# Work to complete
Everything from the line containing "shortest film–substrate distance: 3.29 Å" through the line containing "valence band discontinuity" in the listing below should be copied exactly, and nothing more.

# Provided data
□ □ □ □ □

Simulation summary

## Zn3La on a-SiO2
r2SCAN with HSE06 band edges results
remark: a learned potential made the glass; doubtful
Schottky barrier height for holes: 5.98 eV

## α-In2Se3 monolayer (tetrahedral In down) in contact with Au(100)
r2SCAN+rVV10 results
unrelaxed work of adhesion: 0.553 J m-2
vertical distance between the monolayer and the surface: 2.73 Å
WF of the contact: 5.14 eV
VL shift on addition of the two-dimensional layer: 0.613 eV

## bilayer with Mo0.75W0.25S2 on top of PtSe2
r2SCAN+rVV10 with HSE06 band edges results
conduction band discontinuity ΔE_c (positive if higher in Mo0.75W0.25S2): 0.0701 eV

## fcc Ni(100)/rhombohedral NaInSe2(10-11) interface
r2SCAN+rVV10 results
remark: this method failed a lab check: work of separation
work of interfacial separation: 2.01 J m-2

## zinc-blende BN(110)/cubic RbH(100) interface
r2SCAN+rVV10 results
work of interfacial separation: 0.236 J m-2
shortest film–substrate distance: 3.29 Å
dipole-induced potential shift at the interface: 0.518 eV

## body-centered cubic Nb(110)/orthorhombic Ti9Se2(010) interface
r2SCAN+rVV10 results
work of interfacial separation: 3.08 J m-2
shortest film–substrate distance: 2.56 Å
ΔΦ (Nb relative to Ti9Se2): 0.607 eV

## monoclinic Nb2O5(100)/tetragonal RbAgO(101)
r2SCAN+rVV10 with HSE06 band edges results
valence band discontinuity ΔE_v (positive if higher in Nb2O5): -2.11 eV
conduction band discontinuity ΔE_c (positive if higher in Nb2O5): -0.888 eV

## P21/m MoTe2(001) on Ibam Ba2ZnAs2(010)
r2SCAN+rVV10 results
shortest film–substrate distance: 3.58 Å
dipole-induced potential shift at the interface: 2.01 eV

□ □ □ □ □

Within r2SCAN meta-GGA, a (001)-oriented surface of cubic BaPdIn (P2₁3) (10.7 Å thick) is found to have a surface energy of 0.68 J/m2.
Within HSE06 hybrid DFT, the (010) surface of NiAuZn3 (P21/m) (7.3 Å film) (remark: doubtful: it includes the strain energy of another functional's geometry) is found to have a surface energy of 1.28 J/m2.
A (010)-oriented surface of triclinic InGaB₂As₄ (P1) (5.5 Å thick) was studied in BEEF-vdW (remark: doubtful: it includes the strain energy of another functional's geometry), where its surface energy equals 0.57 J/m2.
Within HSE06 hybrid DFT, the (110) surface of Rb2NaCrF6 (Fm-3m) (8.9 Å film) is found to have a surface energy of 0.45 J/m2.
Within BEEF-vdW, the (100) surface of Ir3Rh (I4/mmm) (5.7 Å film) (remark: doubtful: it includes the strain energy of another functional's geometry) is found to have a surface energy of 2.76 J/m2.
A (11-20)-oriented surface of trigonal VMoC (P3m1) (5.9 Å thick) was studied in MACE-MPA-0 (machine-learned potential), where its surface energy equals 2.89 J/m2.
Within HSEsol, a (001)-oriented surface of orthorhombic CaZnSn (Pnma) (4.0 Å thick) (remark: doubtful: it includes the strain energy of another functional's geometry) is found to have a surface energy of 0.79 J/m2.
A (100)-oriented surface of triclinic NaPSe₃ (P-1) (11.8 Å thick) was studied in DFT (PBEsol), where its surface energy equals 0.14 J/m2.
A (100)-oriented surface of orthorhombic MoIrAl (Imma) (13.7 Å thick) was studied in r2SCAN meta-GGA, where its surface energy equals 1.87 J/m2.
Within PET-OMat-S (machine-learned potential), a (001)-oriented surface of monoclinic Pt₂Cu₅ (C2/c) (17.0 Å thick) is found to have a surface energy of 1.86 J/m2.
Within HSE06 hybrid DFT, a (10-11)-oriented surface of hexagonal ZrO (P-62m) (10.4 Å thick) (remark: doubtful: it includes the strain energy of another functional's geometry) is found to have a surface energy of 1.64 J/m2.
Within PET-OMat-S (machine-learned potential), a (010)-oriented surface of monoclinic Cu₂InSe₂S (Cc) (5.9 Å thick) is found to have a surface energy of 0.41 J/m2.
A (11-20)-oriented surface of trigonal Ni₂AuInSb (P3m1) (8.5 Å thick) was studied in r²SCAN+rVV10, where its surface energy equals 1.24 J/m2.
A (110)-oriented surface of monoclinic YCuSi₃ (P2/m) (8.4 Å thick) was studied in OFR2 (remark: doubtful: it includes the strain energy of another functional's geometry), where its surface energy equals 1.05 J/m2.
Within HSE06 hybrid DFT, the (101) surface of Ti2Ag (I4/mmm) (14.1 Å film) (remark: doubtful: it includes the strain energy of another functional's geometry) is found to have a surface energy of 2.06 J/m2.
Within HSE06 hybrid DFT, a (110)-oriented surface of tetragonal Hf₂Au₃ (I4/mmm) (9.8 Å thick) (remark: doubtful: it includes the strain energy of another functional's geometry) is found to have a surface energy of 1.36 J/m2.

□ □ □ □ □

# Solved problem
shortest film–substrate distance: 3.29 Å
dipole-induced potential shift at the interface: 0.518 eV

## body-centered cubic Nb(110)/orthorhombic Ti9Se2(010) interface
r2SCAN+rVV10 results
work of interfacial separation: 3.08 J m-2
shortest film–substrate distance: 2.56 Å
ΔΦ (Nb relative to Ti9Se2): 0.607 eV

## monoclinic Nb2O5(100)/tetragonal RbAgO(101)
r2SCAN+rVV10 with HSE06 band edges results
valence band discontinuity ΔE_v (positive if higher in Nb2O5): -2.11 eV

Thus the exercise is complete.